Required work. Answer with the exact lines of the following material from the one containing "PbNiSO6 1000" through the one containing "LaCo3GaBi (#191) /", both end lines included.

Supplied records.
━━━━━━━━━━━━━━━━━━━━

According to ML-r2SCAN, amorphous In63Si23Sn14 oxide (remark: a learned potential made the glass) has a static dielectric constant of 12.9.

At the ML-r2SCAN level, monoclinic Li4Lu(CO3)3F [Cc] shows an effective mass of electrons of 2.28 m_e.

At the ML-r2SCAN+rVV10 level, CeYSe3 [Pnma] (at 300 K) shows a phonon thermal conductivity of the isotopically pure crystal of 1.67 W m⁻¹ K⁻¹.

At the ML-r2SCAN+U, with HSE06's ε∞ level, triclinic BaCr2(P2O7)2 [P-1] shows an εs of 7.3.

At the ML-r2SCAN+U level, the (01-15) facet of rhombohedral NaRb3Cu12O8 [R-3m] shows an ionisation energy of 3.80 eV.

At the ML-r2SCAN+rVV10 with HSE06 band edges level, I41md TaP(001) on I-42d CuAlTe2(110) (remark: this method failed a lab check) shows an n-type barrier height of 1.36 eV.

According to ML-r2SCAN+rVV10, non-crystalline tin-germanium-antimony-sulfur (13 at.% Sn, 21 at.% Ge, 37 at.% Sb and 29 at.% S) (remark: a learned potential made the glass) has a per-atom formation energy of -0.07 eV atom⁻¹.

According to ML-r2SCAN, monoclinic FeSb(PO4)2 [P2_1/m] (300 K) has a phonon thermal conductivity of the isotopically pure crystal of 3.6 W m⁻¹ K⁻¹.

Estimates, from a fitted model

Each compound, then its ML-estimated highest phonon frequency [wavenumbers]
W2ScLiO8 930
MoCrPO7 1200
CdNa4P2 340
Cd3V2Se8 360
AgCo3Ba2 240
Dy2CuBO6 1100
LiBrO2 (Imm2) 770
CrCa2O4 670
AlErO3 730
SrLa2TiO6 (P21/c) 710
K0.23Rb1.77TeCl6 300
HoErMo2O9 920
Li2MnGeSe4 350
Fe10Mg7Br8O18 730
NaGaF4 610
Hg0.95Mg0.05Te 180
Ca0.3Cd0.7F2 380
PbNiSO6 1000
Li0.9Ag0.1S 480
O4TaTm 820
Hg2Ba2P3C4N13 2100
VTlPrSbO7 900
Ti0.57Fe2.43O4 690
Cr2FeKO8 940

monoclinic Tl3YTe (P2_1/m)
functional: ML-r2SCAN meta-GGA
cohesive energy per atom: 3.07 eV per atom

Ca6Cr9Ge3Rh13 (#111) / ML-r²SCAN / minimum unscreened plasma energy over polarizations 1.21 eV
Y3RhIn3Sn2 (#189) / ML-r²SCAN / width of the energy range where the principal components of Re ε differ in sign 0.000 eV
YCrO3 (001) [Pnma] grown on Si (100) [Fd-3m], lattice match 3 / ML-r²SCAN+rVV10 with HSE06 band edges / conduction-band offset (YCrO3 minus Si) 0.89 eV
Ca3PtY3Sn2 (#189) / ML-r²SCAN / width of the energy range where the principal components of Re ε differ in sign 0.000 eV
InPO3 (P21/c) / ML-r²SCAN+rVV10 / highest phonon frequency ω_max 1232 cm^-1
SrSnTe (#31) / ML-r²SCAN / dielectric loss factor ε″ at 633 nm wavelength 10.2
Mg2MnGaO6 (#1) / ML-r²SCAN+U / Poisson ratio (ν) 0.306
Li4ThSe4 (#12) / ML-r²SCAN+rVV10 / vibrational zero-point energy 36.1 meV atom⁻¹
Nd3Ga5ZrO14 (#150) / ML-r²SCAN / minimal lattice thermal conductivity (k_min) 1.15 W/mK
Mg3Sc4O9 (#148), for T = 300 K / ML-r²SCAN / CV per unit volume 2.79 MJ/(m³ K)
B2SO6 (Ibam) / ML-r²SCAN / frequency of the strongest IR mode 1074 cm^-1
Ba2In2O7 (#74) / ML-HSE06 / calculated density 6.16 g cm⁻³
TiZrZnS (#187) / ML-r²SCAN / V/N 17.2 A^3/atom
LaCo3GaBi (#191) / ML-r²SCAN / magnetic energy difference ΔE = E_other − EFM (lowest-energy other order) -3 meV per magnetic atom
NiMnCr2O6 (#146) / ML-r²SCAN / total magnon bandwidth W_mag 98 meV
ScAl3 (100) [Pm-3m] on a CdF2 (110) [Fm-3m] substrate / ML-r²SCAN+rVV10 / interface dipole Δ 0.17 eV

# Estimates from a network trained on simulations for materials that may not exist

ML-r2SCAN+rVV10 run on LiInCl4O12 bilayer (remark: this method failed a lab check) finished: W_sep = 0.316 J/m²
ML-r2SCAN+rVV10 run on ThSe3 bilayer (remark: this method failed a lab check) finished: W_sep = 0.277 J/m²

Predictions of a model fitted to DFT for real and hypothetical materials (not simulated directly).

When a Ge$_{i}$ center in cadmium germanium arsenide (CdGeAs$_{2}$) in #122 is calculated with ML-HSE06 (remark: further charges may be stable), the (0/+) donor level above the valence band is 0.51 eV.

━━━━━━━━━━━━━━━━━━━━

Exercise result.
PbNiSO6 1000
Li0.9Ag0.1S 480
O4TaTm 820
Hg2Ba2P3C4N13 2100
VTlPrSbO7 900
Ti0.57Fe2.43O4 690
Cr2FeKO8 940

monoclinic Tl3YTe (P2_1/m)
functional: ML-r2SCAN meta-GGA
cohesive energy per atom: 3.07 eV per atom

Ca6Cr9Ge3Rh13 (#111) / ML-r²SCAN / minimum unscreened plasma energy over polarizations 1.21 eV
Y3RhIn3Sn2 (#189) / ML-r²SCAN / width of the energy range where the principal components of Re ε differ in sign 0.000 eV
YCrO3 (001) [Pnma] grown on Si (100) [Fd-3m], lattice match 3 / ML-r²SCAN+rVV10 with HSE06 band edges / conduction-band offset (YCrO3 minus Si) 0.89 eV
Ca3PtY3Sn2 (#189) / ML-r²SCAN / width of the energy range where the principal components of Re ε differ in sign 0.000 eV
InPO3 (P21/c) / ML-r²SCAN+rVV10 / highest phonon frequency ω_max 1232 cm^-1
SrSnTe (#31) / ML-r²SCAN / dielectric loss factor ε″ at 633 nm wavelength 10.2
Mg2MnGaO6 (#1) / ML-r²SCAN+U / Poisson ratio (ν) 0.306
Li4ThSe4 (#12) / ML-r²SCAN+rVV10 / vibrational zero-point energy 36.1 meV atom⁻¹
Nd3Ga5ZrO14 (#150) / ML-r²SCAN / minimal lattice thermal conductivity (k_min) 1.15 W/mK
Mg3Sc4O9 (#148), for T = 300 K / ML-r²SCAN / CV per unit volume 2.79 MJ/(m³ K)
B2SO6 (Ibam) / ML-r²SCAN / frequency of the strongest IR mode 1074 cm^-1
Ba2In2O7 (#74) / ML-HSE06 / calculated density 6.16 g cm⁻³
TiZrZnS (#187) / ML-r²SCAN / V/N 17.2 A^3/atom
LaCo3GaBi (#191) / ML-r²SCAN / magnetic energy difference ΔE = E_other − EFM (lowest-energy other order) -3 meV per magnetic atom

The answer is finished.